Beneath this line is the data. Output exactly the lines from the line with "CaGa2Se4 (Fddd) by" to the line with "Y2Si3 (Imm2) by", both ends included, and nothing more.

[Data items]
========

First-principles data

AgGaTeS (Cc) by HSEsol -> net magnetization 0.00 μ_B/atom
CaGa2Se4 (Fddd) by HSE06 hybrid DFT -> net magnetization 0.00 μ_B/atom
cubic Na3SbSe4 (I-43m) by r2SCAN meta-GGA -> net magnetization 0.00 μ_B/atom
TiVB4 (P6/mmm) by r2SCAN meta-GGA -> net magnetization 0.00 μ_B/atom
Y2Si3 (Imm2) by r2SCAN meta-GGA -> net magnetization 0.00 μ_B/atom
LaSb3O9 (Cmcm) by r2SCAN meta-GGA -> net magnetization 0.00 μ_B/atom
Ta2PtSe7 (C2/m) by r2SCAN+D4 -> net magnetization 0.00 μ_B/atom
AlNbO4 (I41md) by HSE06 hybrid DFT -> net magnetization 0.00 μ_B/atom
Pd3Se2 (Cmcm) by r2SCAN meta-GGA -> net magnetization 0.00 μ_B/atom
Cu6Zn3As4S12 (P1) by r2SCAN meta-GGA -> net magnetization 0.00 μ_B/atom
LaScPt2Ge2 (P-3m1) by r2SCAN meta-GGA -> net magnetization 0.00 μ_B/atom
CuGeAsTe (R3m) by r2SCAN+rVV10 -> net magnetization 0.00 μ_B/atom
Na3CuCl4 (Pmn21) by r2SCAN meta-GGA -> net magnetization 0.00 μ_B/atom
TmNiSi2 (Cmcm) by r2SCAN meta-GGA (remark: 4f moments left out) -> net magnetization 0.00 μ_B/atom
(H3O)4HfTaF12 (P-1) by r2SCAN+rVV10 (remark: the magnetic order is undecided) -> net magnetization 0.03 μ_B/atom
SrPbO3 (P-1) by r2SCAN meta-GGA -> net magnetization 0.00 μ_B/atom
Sn8Ge7WF48 (Fmmm) by r2SCAN0 (remark: the magnetic order is undecided) -> net magnetization 0.03 μ_B/atom
AuHf8Zr7O32 (P1) by PBE0 (remark: the magnetic order is undecided) -> net magnetization 0.02 μ_B/atom
SrCa7Hf12O32 (Cm) by r2SCAN meta-GGA -> net magnetization 0.00 μ_B/atom
Ti3Se4 (P63/m) by r2SCAN meta-GGA -> net magnetization 0.01 μ_B/atom
ThB2C (R-3m) by r2SCAN meta-GGA -> net magnetization 0.00 μ_B/atom
matsubaraite (Sr4Ti5Si4O22) (C2/m) by r2SCAN+U -> net magnetization 0.00 μ_B/atom
Rh2SnGe (P21) by r2SCAN meta-GGA -> net magnetization 0.00 μ_B/atom
one-dimensional long-period superstructure PdCu3 (P4/mmm) by r2SCAN-L -> net magnetization 0.00 μ_B/atom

========

> _Result of the task_:
CaGa2Se4 (Fddd) by HSE06 hybrid DFT -> net magnetization 0.00 μ_B/atom
cubic Na3SbSe4 (I-43m) by r2SCAN meta-GGA -> net magnetization 0.00 μ_B/atom
TiVB4 (P6/mmm) by r2SCAN meta-GGA -> net magnetization 0.00 μ_B/atom
Y2Si3 (Imm2) by r2SCAN meta-GGA -> net magnetization 0.00 μ_B/atom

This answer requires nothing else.